Exercise objective
In the following listing, find the lines containing "potential" and report them.

Listed entries

{"compound": "anti-NiAs-type rhodium monoboride", "system": "P incorporated on the B sublattice, substitution level 1/16", "method": "PBEsol", "remark": "doubtful", "substitution energy E_sub [eV]": 1.0}
{"compound": "MgHfSi2O7", "space_group": "C2, monoclinic", "system": "Cu incorporated on the Mg sublattice, substitution level 1/4", "method": "MACE-MPA-0 (machine-learned potential)", "substitution energy E_sub [eV]": 5.0}
{"compound": "Ba3N", "space_group": "P6_3/mcm, hexagonal", "system": "La incorporated on the Ba sublattice, substitution level 1/18", "method": "BLYP", "substitution energy E_sub [eV]": -0.5}
{"compound": "CdZn3O4", "space_group": "R3m, rhombohedral", "system": "Al incorporated on the Zn sublattice (site 2 of 3), substitution level 1/12", "method": "PET-OMAD-S (machine-learned potential)", "substitution energy E_sub [eV]": -3.3}
{"compound": "In2GaP3", "space_group": "P3m1", "system": "Mg substituting for In (site 2 of 2), 1 in 8", "method": "PBE", "substitution energy E_sub [eV]": 0.1}
{"compound": "Mg6HgSn", "space_group": "P4/mmm, tetragonal", "system": "Ga incorporated on the Sn sublattice, substitution level 1/4", "method": "PBE", "substitution energy E_sub [eV]": 0.2}
{"compound": "L12 AlCu3", "space_group": "Pm-3m, cubic", "system": "Cd incorporated on the Cu sublattice, substitution level 1/24", "method": "PBE", "substitution energy E_sub [eV]": 0.9}
{"compound": "cristobalite-type BPO4", "space_group": "I-4", "system": "Sn substituting for P, 1 in 5", "method": "PBE", "remark": "doubtful", "substitution energy E_sub [eV]": 5.9}
{"compound": "Sc2InN3", "space_group": "P-3m1, trigonal", "system": "Si incorporated on the N sublattice (next to 3 In and 3 Sc), substitution level 1/12", "method": "rSCAN", "remark": "doubtful: it includes the strain energy of another functional's geometry", "substitution energy E_sub [eV]": 6.3}
{"compound": "LiHg3", "space_group": "P63/mmc", "system": "Zn substituting for Li, 1 in 6", "method": "PET-OMat-S (machine-learned potential)", "substitution energy E_sub [eV]": 1.1}
{"compound": "rock-salt zirconium(III) nitride", "system": "B incorporated on the N sublattice, substitution level 1/16", "method": "r²SCAN", "remark": "doubtful", "substitution energy E_sub [eV]": 2.1}
{"compound": "C15b HfNi5", "system": "Pt incorporated on the Ni sublattice (6-fold site), substitution level 1/20", "method": "MACE-MPA-0 (machine-learned potential)", "substitution energy E_sub [eV]": -0.4}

Solution
{"compound": "MgHfSi2O7", "space_group": "C2, monoclinic", "system": "Cu incorporated on the Mg sublattice, substitution level 1/4", "method": "MACE-MPA-0 (machine-learned potential)", "substitution energy E_sub [eV]": 5.0}
{"compound": "CdZn3O4", "space_group": "R3m, rhombohedral", "system": "Al incorporated on the Zn sublattice (site 2 of 3), substitution level 1/12", "method": "PET-OMAD-S (machine-learned potential)", "substitution energy E_sub [eV]": -3.3}
{"compound": "LiHg3", "space_group": "P63/mmc", "system": "Zn substituting for Li, 1 in 6", "method": "PET-OMat-S (machine-learned potential)", "substitution energy E_sub [eV]": 1.1}
{"compound": "C15b HfNi5", "system": "Pt incorporated on the Ni sublattice (6-fold site), substitution level 1/20", "method": "MACE-MPA-0 (machine-learned potential)", "substitution energy E_sub [eV]": -0.4}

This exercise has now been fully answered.